→ Task instructions:
Copy out each line of the data that includes the string "first".

Records from a dataset:
○ ○ ○

| Crystal | Space group | System | Method | Remark | Result |
|---|---|---|---|---|---|
| amorphous Mo83Si14Ta3 oxide | - | - | ML-r2SCAN+rVV10 | a learned potential made the glass | Young's modulus 42.5 GPa |
| monolayer PtSe2 on ZrC(100) | - | - | ML-r2SCAN+rVV10 | - | unrelaxed interfacial cleavage energy 0.78 J/m^2 |
| La3YO6 | R-3 | - | ML-r2SCAN, quasi-harmonic to first order | - | αV/3 at room temperature (r2SCAN) 7.1 10⁻⁶/K |
| amorphous La19.6Nb6.5Hf5.8Bi4.3O63.8 | - | - | ML-r2SCAN with HSE06's shift | a learned potential made the glass; this method failed a lab check | predicted Eg (Tauc) 4.14 eV |
| AlGaAs (Al fraction 0.8125)/InAs heterojunction (substrate: GaAs(001)) | - | - | ML-HSE06 with spin–orbit coupling | this method failed a lab check | ΔEv (Al0.8125Ga0.1875As relative to InAs) -0.78 eV |
| orthorhombic V2MoO8 (010) grown on olivine-type Ca2GeO4 (101) | - | - | ML-r2SCAN+rVV10 with HSE06 band edges | - | ΔEv (V2MoO8 relative to Ca2GeO4) -0.20 eV |
| SrIn2Ag3Sn2BiTe9 | P21/m | evaluated at temperature T = 300 K | ML-r2SCAN+rVV10 | - | κL (isotopically pure) 0.45 W m-1 K-1 |
| TaBO4 | I41/a | - | ML-r²SCAN | - | bulk modulus B 307 GPa |
| Y3Zr13Al8N7 | P-3m1 | (10-10) surface | ML-r²SCAN | - | ΔE_H* (r2SCAN) -0.98 eV |
| HfO2–largely disordered Hf3Ru interface, with 2 interfacial O atoms per nm² | - | - | ML-r²SCAN | a learned potential made the glass | work of separation with slabs frozen at the interface geometry 4.07 J/m^2 |
| Ca3Mn2Ti5N10 | P-1 | - | ML-r²SCAN | - | formation energy from the elements -1.49 eV/atom |
| PbScY9Hf(BO3)12 (0001) surface | P3 | - | ML-r²SCAN | - | E_surf 0.99 J/m^2 |
| Ti3Cr3Al2 | Ia-3d | - | ML-r2SCAN, quasi-harmonic to first order | - | αV/3 at room temperature (r2SCAN) 10.0 10⁻⁶/K |
| GeTeO4 (110) surface | P-1 | - | ML-r²SCAN | - | ionization potential 6.79 eV |
| Cr (110) on a lithium metasilicate-structured Li2SiO3 (100) substrate | - | - | ML-r2SCAN+rVV10 with HSE06 band edges | - | Schottky barrier height for electrons 2.49 eV |
| TiNb2C | I-4m2 | - | ML-r²SCAN | - | bare plasma frequency ωpl 3.59 eV |
| In0.5Ga0.5As0.1875P0.8125/AlGaP (Al fraction 0.5) heterojunction (substrate: GaAs(110)) | - | - | ML-HSE06 with spin–orbit coupling | this method failed a lab check | ΔEc (Al0.5Ga0.5P relative to In0.5Ga0.5As0.1875P0.8125) -0.03 eV |
| SiO2/HfO2 (amorphous, dipole layer: Tb oxide, cation dose: 10.9×10¹⁴/cm²) | - | - | ML-r²SCAN | a learned potential made the glass; this method failed a lab check; the HfO2 is largely crystalline | ΔVt -0.410 V |
| Pm-3m LaCd(100) on I-42m Zr3GeO8(001) | - | - | ML-r2SCAN+rVV10 with HSE06 band edges | this method failed a lab check | Schottky barrier height for electrons 1.00 eV |
| amorphous gallium-arsenic-selenium (6 at.% Ga, 17 at.% As and 77 at.% Se) | - | - | ML-r2SCAN+D3 | a learned potential made the glass | formation energy -0.04 eV/atom |
| CaZnP2O7 | C2 | - | ML-r2SCAN and HSE06 | - | ε_inf 2.75 |
| KBiSe2 | P41212 | - | ML-HSE06 with spin-orbit coupling | - | predicted Eg 1.16 eV |
| GaN covered by Ba0.6Ta0.4O1.6 | - | - | ML-r2SCAN with hybrid band edges | a learned potential made the glass; this method failed a lab check | ΔEc (Ba0.6Ta0.4O1.6 relative to GaN) 1.78 eV |
| TbTiVN4 | P4mm | - | ML-PBEsol | - | electron-phonon resistivity at 300 K 48 μΩ·cm |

○ ○ ○

→ Expected answer:
| La3YO6 | R-3 | - | ML-r2SCAN, quasi-harmonic to first order | - | αV/3 at room temperature (r2SCAN) 7.1 10⁻⁶/K |
| Ti3Cr3Al2 | Ia-3d | - | ML-r2SCAN, quasi-harmonic to first order | - | αV/3 at room temperature (r2SCAN) 10.0 10⁻⁶/K |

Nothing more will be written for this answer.